> _Brief_
Among the entries below, how many lines include "ending"? Answer with the number only.

> _Recorded data_
○ ○ ○ ○ ○ ○ ○
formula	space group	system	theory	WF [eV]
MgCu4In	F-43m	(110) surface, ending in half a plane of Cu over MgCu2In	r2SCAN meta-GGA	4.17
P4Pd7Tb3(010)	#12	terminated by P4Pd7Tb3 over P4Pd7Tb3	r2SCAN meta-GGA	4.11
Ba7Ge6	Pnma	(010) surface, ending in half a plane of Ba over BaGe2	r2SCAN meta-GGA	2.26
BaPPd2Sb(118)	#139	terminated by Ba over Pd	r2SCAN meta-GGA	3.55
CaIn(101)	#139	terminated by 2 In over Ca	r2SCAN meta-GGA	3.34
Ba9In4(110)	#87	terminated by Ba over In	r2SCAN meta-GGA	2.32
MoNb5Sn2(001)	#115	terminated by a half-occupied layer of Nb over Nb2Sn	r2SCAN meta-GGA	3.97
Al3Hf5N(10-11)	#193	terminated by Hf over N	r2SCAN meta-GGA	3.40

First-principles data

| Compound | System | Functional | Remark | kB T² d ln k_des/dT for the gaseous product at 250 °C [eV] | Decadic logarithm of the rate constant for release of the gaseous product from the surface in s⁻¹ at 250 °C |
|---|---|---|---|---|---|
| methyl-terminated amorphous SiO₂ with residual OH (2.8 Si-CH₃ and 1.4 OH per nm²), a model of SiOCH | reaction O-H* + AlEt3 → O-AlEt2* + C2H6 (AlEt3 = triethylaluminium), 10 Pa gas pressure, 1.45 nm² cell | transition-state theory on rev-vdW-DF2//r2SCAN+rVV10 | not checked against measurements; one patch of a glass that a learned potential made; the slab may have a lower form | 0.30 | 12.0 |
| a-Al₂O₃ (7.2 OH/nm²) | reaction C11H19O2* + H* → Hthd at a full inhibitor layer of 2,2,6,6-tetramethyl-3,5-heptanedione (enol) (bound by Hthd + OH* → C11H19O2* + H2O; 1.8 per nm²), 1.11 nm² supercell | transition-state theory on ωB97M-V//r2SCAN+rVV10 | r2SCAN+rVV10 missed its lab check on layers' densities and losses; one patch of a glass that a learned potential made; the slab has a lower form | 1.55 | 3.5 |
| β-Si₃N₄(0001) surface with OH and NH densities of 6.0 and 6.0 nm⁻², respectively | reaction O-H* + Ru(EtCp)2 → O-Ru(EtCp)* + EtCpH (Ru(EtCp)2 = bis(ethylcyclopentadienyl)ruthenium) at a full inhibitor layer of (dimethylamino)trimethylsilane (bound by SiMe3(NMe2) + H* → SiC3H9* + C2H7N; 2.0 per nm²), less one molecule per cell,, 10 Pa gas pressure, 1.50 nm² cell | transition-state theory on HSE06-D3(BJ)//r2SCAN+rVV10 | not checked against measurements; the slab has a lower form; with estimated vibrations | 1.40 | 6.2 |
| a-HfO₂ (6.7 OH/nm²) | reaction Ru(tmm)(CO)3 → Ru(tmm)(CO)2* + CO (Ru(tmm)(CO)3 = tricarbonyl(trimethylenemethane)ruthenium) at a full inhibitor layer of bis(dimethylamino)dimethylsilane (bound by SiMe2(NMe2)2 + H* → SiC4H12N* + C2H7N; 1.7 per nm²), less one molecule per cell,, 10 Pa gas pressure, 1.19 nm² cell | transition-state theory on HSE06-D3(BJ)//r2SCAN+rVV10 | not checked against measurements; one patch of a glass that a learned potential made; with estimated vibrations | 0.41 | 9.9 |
○ ○ ○ ○ ○ ○ ○
> _Exercise result_
2